What you should do: Scan the entries below for the word "result". Copy out every line in which it occurs.

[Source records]
◆ ◆ ◆ ◆ ◆ ◆ ◆

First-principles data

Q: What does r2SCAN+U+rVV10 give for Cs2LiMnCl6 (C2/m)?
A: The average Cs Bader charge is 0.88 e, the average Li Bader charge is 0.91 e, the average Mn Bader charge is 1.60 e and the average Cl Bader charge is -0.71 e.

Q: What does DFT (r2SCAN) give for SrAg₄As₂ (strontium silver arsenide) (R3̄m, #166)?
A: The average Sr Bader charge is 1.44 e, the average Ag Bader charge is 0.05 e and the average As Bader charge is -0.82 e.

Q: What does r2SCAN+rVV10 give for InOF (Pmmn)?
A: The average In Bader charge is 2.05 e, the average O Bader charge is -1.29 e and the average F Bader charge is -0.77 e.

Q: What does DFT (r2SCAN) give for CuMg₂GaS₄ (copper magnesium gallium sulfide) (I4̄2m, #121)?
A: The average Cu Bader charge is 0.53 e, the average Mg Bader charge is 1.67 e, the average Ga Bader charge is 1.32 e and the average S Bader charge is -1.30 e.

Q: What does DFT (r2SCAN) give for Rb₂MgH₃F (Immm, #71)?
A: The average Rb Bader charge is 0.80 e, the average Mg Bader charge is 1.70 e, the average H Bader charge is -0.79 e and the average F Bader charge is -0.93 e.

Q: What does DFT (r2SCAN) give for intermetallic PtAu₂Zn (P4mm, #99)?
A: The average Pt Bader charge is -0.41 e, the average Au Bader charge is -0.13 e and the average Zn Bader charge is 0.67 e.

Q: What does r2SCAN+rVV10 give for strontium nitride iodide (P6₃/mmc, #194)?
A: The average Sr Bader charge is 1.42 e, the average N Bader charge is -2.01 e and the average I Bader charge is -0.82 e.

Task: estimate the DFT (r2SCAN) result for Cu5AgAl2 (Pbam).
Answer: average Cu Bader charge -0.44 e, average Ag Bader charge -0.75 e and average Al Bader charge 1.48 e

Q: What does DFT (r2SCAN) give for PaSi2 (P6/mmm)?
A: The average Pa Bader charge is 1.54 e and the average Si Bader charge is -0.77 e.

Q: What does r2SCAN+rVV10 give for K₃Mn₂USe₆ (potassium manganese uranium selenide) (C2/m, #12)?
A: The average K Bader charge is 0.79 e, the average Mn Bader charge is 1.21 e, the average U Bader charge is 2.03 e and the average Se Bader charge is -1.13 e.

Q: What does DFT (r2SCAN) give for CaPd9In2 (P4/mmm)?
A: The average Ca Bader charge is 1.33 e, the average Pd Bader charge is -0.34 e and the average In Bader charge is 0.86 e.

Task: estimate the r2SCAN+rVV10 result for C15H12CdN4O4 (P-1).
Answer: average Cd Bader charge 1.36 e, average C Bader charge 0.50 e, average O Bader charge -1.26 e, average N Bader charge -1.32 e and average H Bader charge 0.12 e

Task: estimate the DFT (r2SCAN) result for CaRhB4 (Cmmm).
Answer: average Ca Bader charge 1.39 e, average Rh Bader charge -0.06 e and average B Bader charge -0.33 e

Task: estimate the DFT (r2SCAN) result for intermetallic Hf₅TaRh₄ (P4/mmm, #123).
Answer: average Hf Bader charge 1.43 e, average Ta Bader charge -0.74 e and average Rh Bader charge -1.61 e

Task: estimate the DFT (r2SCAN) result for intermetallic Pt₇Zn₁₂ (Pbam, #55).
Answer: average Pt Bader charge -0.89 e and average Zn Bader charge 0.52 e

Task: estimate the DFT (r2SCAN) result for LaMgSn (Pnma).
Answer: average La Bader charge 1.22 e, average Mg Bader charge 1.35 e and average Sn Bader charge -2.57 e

◆ ◆ ◆ ◆ ◆ ◆ ◆

Response to this exercise:
Task: estimate the DFT (r2SCAN) result for Cu5AgAl2 (Pbam).
Task: estimate the r2SCAN+rVV10 result for C15H12CdN4O4 (P-1).
Task: estimate the DFT (r2SCAN) result for CaRhB4 (Cmmm).
Task: estimate the DFT (r2SCAN) result for intermetallic Hf₅TaRh₄ (P4/mmm, #123).
Task: estimate the DFT (r2SCAN) result for intermetallic Pt₇Zn₁₂ (Pbam, #55).
Task: estimate the DFT (r2SCAN) result for LaMgSn (Pnma).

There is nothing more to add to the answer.